ACTION ITEM —
What is needed here is an exact repetition of the records below, beginning at the line that has "monoclinic IrSn3Al7Sc8Mg21 in" and stopping after the line that has "Im-3m Cr(100) on".

STORED DATA —
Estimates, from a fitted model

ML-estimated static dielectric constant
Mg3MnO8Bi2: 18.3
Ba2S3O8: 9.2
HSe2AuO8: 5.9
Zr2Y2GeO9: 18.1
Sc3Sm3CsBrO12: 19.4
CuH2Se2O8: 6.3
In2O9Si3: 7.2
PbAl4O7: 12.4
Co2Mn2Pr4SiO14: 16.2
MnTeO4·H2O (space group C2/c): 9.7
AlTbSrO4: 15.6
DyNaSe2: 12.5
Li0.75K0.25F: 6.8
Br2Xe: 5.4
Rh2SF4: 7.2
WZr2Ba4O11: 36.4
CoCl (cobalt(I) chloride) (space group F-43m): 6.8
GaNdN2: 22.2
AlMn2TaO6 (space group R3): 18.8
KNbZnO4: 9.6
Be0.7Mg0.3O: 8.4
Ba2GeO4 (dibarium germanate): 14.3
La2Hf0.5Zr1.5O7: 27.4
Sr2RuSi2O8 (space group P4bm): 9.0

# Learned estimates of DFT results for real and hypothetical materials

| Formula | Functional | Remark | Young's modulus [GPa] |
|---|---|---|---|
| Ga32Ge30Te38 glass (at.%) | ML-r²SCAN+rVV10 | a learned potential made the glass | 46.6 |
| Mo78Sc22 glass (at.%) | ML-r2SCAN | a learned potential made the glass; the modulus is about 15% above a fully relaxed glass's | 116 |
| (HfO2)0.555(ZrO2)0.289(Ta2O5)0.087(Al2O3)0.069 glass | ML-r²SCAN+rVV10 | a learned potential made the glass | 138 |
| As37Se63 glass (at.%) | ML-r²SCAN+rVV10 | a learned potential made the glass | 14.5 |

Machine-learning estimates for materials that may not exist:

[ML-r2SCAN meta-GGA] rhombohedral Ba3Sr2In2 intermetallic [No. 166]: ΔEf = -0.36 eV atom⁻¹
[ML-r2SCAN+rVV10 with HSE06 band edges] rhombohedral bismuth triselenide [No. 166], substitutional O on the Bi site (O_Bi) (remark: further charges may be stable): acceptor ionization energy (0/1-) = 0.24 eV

==

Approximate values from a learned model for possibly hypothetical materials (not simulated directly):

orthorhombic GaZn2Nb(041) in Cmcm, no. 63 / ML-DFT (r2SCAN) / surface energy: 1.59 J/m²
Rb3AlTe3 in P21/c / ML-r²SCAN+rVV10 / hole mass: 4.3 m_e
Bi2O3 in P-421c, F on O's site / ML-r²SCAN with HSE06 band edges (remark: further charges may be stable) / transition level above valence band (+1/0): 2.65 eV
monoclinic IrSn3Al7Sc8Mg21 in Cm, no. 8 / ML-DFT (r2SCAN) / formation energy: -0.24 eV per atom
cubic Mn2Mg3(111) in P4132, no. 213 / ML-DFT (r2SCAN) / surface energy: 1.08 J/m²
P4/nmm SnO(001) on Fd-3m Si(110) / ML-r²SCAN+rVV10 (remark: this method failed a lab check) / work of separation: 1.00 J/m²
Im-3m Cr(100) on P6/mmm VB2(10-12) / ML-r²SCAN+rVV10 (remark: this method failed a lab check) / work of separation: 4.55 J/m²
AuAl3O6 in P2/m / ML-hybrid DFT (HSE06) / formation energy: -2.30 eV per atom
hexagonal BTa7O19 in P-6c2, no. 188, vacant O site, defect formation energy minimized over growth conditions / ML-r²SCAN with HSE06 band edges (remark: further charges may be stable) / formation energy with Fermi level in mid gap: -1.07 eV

* * *

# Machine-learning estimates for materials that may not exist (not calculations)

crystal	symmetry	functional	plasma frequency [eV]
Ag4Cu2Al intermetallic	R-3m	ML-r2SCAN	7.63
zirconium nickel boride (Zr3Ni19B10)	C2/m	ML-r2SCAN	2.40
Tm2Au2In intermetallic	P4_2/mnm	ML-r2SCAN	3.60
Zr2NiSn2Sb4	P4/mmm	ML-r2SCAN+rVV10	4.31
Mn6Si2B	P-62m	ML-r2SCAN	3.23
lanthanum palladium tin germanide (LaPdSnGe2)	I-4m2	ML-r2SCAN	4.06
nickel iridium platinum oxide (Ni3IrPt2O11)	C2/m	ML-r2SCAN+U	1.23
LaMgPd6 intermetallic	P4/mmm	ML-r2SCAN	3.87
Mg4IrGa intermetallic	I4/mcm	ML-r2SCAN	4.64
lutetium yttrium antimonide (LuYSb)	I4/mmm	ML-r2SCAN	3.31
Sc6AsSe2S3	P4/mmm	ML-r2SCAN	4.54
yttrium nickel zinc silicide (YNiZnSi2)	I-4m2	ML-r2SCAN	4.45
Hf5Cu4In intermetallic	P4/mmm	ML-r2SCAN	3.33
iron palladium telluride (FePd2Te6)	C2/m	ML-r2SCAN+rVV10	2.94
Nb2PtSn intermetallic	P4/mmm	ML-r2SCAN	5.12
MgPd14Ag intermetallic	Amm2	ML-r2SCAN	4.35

TASK ANSWER —
monoclinic IrSn3Al7Sc8Mg21 in Cm, no. 8 / ML-DFT (r2SCAN) / formation energy: -0.24 eV per atom
cubic Mn2Mg3(111) in P4132, no. 213 / ML-DFT (r2SCAN) / surface energy: 1.08 J/m²
P4/nmm SnO(001) on Fd-3m Si(110) / ML-r²SCAN+rVV10 (remark: this method failed a lab check) / work of separation: 1.00 J/m²
Im-3m Cr(100) on P6/mmm VB2(10-12) / ML-r²SCAN+rVV10 (remark: this method failed a lab check) / work of separation: 4.55 J/m²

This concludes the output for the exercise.